→ Directions for this task
All lines from the one containing "Sb 3.511 9.367 29.788" down to the one containing "In 1.148 7.847 39.781", both ends included, are to be given again exactly; omit the rest of the listing below.

---------- Data for this exercise

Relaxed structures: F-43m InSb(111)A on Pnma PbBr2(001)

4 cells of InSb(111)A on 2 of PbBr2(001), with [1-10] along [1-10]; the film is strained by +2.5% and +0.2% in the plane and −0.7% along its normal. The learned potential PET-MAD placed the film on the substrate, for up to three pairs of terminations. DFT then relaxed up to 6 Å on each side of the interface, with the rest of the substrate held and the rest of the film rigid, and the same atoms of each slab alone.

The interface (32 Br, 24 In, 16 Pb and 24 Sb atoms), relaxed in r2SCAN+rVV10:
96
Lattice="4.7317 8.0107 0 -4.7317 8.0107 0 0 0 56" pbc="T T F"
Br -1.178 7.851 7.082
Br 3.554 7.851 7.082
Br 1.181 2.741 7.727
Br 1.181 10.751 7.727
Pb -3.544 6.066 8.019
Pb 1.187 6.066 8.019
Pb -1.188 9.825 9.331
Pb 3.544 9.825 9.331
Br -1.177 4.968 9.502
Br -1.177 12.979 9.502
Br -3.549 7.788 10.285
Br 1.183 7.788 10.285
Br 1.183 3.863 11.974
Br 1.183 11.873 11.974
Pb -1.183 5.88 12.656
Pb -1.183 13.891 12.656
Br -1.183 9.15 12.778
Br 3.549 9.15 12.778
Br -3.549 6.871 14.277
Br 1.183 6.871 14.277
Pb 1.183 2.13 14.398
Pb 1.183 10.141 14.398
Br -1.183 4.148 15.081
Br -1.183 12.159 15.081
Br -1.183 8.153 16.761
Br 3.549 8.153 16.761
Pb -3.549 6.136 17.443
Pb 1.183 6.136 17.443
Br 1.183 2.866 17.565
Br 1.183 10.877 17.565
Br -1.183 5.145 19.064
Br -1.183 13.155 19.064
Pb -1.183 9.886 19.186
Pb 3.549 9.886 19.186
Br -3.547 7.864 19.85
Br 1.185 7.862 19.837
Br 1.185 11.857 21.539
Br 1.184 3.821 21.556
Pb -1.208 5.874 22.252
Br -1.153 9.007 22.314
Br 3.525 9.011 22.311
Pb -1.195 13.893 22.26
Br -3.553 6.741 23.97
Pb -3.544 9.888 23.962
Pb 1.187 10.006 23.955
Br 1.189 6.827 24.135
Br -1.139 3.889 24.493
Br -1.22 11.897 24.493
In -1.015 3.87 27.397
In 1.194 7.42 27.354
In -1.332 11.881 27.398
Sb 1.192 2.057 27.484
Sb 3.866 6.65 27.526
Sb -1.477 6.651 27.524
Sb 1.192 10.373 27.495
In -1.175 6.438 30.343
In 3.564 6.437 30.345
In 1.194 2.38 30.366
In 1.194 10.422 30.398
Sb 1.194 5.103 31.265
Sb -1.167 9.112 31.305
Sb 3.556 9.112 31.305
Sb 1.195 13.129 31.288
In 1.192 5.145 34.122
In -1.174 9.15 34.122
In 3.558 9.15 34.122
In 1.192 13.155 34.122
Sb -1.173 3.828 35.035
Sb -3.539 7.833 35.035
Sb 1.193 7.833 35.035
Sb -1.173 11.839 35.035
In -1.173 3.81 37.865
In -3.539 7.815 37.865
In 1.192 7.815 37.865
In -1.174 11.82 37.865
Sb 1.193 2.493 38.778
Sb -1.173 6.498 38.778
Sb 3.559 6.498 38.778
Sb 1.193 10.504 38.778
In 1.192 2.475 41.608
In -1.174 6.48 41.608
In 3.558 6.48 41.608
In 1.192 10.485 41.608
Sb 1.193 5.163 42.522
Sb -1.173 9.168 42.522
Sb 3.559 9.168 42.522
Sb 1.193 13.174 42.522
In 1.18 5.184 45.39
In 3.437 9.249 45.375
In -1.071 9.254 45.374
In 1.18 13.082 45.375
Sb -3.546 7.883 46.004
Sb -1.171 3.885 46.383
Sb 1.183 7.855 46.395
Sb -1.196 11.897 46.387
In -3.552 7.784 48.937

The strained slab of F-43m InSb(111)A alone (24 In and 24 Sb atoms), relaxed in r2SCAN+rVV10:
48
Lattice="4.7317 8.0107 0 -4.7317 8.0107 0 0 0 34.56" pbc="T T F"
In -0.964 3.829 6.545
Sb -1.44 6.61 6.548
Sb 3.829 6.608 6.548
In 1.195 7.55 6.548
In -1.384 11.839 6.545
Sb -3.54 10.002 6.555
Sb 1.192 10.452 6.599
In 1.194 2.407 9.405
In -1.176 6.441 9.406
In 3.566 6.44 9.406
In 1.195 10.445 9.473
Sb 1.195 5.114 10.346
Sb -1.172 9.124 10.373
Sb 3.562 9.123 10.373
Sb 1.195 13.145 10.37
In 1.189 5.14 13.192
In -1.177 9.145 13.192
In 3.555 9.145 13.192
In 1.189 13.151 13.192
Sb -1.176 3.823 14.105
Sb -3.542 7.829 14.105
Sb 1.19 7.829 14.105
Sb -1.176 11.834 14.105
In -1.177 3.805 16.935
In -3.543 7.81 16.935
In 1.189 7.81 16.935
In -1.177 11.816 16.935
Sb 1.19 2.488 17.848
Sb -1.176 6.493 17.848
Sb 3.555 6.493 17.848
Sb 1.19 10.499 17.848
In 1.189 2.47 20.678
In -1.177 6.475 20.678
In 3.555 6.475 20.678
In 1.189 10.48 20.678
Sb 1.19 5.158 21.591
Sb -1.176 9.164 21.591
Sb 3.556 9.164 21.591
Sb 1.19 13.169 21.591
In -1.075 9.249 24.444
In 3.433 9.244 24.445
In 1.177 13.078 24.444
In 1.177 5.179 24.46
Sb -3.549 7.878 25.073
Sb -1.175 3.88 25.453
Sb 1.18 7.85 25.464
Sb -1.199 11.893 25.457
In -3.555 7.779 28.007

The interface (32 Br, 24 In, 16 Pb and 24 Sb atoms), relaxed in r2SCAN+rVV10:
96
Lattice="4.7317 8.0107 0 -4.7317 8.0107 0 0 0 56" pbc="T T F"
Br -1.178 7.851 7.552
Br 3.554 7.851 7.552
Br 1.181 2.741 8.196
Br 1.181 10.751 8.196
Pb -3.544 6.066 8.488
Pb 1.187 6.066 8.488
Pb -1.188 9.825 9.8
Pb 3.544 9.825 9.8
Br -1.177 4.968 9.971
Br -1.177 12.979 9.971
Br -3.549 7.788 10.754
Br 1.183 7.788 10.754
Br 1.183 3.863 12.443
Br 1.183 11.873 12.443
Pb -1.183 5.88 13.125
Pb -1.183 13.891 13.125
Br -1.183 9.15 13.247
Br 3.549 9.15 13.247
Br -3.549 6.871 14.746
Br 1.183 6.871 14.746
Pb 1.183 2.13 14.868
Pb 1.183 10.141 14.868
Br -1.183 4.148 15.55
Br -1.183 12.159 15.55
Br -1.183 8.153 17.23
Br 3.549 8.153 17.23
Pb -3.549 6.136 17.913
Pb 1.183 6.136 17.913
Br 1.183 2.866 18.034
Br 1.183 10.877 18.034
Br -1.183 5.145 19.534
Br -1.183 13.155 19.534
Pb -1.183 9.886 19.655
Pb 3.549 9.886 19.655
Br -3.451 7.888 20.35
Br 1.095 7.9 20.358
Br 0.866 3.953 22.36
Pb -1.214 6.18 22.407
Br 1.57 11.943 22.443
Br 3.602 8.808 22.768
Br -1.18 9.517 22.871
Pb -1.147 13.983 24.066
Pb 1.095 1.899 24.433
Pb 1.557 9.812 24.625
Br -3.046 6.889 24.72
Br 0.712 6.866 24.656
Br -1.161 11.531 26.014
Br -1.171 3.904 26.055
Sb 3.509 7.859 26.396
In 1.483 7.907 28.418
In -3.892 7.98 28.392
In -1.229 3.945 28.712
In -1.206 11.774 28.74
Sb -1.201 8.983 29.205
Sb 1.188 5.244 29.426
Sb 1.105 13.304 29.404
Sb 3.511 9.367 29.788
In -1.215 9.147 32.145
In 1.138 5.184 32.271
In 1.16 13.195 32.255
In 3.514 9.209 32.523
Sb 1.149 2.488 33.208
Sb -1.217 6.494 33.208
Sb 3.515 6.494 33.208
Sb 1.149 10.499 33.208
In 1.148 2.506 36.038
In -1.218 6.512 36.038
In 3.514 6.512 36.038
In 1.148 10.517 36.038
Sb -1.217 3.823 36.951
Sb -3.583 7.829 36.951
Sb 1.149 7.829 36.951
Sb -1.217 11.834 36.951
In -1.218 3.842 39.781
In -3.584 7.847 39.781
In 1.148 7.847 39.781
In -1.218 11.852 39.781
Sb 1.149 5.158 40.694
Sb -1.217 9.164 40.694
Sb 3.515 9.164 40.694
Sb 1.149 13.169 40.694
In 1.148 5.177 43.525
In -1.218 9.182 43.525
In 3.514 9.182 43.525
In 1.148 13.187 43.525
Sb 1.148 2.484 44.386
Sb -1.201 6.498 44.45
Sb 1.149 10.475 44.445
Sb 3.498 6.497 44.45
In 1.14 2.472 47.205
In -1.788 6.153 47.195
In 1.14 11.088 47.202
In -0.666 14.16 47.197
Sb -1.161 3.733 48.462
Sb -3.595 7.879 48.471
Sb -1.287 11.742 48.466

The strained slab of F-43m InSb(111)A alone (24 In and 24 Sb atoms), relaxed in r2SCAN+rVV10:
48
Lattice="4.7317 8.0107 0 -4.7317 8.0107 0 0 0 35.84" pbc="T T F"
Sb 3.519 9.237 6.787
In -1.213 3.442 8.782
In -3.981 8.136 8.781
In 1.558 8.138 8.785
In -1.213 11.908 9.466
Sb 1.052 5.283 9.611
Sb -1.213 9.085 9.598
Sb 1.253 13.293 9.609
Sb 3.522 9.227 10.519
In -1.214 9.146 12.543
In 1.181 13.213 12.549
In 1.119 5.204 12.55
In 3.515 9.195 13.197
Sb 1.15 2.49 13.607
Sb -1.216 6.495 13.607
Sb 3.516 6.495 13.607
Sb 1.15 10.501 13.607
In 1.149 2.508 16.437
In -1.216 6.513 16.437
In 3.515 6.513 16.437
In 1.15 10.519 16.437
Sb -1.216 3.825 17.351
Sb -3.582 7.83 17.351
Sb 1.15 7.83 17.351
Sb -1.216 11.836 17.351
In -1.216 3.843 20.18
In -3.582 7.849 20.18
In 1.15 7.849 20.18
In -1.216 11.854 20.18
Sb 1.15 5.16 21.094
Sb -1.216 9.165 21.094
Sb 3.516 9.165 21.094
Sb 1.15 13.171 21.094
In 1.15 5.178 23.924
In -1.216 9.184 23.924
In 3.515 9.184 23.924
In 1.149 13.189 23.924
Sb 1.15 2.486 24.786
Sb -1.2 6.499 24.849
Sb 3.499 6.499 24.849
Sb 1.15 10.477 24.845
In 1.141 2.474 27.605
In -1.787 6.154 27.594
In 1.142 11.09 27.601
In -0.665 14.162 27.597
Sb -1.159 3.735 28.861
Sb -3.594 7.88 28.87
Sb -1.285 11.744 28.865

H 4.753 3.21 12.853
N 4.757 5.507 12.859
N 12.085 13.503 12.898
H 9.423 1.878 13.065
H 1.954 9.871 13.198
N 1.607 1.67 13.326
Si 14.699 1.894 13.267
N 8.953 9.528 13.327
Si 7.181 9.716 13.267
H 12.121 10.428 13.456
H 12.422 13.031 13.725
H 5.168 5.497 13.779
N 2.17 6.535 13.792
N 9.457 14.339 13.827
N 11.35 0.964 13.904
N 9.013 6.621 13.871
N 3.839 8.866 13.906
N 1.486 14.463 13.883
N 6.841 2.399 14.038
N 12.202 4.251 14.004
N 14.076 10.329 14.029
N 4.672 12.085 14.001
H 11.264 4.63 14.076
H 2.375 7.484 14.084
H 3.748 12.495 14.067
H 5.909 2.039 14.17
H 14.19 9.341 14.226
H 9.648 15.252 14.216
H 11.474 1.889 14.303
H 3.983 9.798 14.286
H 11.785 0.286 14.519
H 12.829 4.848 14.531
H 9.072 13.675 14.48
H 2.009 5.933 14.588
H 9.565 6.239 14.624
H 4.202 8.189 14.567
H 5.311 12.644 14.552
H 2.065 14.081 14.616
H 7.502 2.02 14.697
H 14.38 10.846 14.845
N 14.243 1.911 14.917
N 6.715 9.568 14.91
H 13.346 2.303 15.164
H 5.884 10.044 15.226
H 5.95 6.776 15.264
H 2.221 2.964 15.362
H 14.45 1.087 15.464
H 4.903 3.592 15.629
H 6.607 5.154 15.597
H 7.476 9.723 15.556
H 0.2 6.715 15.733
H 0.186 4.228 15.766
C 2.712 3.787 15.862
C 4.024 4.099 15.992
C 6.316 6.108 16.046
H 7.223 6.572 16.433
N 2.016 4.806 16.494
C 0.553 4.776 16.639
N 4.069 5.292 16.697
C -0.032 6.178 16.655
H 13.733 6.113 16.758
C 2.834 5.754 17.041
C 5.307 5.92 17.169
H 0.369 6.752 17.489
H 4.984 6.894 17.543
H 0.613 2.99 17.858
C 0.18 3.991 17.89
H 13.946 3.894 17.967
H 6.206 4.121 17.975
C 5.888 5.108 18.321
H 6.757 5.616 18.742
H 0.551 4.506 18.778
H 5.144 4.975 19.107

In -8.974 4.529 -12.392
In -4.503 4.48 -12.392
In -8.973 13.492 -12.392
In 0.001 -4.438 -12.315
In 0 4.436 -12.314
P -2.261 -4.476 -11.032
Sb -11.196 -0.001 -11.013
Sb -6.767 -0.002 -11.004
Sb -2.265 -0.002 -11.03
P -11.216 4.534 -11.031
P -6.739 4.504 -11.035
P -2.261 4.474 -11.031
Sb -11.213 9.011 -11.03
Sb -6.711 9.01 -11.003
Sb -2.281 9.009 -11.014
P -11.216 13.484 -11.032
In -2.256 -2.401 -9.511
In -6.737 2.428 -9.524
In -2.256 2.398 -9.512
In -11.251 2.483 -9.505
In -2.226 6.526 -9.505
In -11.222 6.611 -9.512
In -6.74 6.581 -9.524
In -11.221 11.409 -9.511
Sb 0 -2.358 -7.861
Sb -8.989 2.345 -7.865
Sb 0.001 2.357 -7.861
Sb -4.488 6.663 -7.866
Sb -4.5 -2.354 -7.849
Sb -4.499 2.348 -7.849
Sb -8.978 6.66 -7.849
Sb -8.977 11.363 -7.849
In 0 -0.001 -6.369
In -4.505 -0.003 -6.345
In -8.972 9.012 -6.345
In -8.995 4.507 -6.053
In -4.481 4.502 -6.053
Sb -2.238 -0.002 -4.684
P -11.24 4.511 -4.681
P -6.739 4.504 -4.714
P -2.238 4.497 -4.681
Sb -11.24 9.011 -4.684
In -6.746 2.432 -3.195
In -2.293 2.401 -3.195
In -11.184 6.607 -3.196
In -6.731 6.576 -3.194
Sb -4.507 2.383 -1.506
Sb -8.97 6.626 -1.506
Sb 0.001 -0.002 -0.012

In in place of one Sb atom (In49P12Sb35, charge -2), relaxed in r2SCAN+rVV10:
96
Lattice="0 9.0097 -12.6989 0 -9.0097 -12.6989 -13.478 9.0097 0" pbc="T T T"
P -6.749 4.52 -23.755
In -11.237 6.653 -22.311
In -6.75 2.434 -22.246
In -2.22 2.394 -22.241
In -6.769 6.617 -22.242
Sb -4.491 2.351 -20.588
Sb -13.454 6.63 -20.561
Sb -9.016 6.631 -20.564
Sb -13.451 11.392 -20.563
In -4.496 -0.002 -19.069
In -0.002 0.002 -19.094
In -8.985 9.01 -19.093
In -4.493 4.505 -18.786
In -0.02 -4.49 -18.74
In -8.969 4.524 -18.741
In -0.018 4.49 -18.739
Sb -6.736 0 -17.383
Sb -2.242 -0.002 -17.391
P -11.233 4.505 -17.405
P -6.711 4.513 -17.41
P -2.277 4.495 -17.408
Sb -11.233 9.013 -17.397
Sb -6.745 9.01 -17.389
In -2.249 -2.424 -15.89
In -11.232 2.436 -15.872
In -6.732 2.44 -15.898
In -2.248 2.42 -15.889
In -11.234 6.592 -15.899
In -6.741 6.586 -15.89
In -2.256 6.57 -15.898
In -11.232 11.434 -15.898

--------------------

→ Final answer
Sb 3.511 9.367 29.788
In -1.215 9.147 32.145
In 1.138 5.184 32.271
In 1.16 13.195 32.255
In 3.514 9.209 32.523
Sb 1.149 2.488 33.208
Sb -1.217 6.494 33.208
Sb 3.515 6.494 33.208
Sb 1.149 10.499 33.208
In 1.148 2.506 36.038
In -1.218 6.512 36.038
In 3.514 6.512 36.038
In 1.148 10.517 36.038
Sb -1.217 3.823 36.951
Sb -3.583 7.829 36.951
Sb 1.149 7.829 36.951
Sb -1.217 11.834 36.951
In -1.218 3.842 39.781
In -3.584 7.847 39.781
In 1.148 7.847 39.781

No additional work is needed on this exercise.